:: What is expected ::
Every line containing "within" should be copied out. Go through the entries and find them.

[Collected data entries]
* * *

Computed values

* Ag2BiCuAl4O12 (space group Pmmm): r²SCAN calculated VBM–CBM gap 0.83 eV
* K2Y2S3 (space group R-3m): rev-vdW-DF2 heat of formation -1.75 eV atom⁻¹
* TiTe (space group P6_3/mmc): r2SCAN+rVV10 magnetic moment per atom 0.00 μB/atom
* Li2Ba2AgAsTe2 (space group P63/mmc), neutral Te vacancy: r2SCAN+rVV10 change in net spin moment caused by a single vacancy 0.00 μ_B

orthorhombic Mn2B by r²SCAN -> mean Bader charge (Mn) 0.42 e, mean Bader charge (B) -0.83 e
V2O5 in Pnma by r²SCAN+rVV10 -> elastic constant (C11) 30.1 GPa, elastic constant (C12) 17.5 GPa, elastic constant (C13) 11.1 GPa, elastic constant (C22) 92.6 GPa, elastic constant (C23) 28.3 GPa, elastic constant (C33) 34.9 GPa
Hf2TiAuN in P4/mmm by r²SCAN -> resistivity times mean free path along worst axis 25.5 ×10⁻¹⁶ Ω m²
Ba2CuAl4Si3 in P-4m2 by r²SCAN -> states at the Fermi level per eV per atom of its element (Ba 5d) 0.34, states at the Fermi level per eV per atom of its element (Cu 3d) 0.068, states at the Fermi level per eV per atom of its element (Al 3p) 0.23, states at the Fermi level per eV per atom of its element (Si 3p) 0.11
Zr3MnFe8 in R3m by r²SCAN -> volume 14.3 Å³ per atom
TlCr(SO4)2 in P-3 by r²SCAN+U -> electrons per atom (filled shells, S 3p) 1.2, band centre from the valence band top (filled shells, S 3p) -6.73 eV, electrons per atom (filled shells, O 2p) 4.9, band centre from the valence band top (filled shells, O 2p) -3.47 eV
ADP (NH6PO4) in I-42d by HSE06 -> calculated least direct gap 7.52 eV, calculated band gap with spin-orbit coupling 7.42 eV; vs measured: optical gap 6.8 eV (approximate one-photon absorption edge)
Cu3MgNi4O12 in Im-3 by HSE06 -> sizes of the largest moments within atomic spheres (Ni) 0.97 μB, sizes of the largest moments within atomic spheres (O) 0.10 μB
Computed values

Formula  Symmetry  Theory  Atomic volume [A^3/atom]
La2Rh3C2  C2/m  r2SCAN  18.3
triclinic Nb<sub>2</sub>SiO<sub>5</sub>  P-1, #2  r2SCAN+rVV10  11.7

Computed values

With PBEsol, we obtain for a neutral Ge vacancy in Sr3NiAl3Ge2 (P31m) (27-atom cell, from the pure elements) a formation energy of 0.94 eV.
Calculations on Cu substituting for Ni (5-fold site) in Ni2Ti2HfSi3 (Pm) (1/8 substitution) with HSE06 yield a density of states within about 0.4 eV of the Fermi level of 0.520 states/eV per atom.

* * *

:: Exercise output ::
Cu3MgNi4O12 in Im-3 by HSE06 -> sizes of the largest moments within atomic spheres (Ni) 0.97 μB, sizes of the largest moments within atomic spheres (O) 0.10 μB
Calculations on Cu substituting for Ni (5-fold site) in Ni2Ti2HfSi3 (Pm) (1/8 substitution) with HSE06 yield a density of states within about 0.4 eV of the Fermi level of 0.520 states/eV per atom.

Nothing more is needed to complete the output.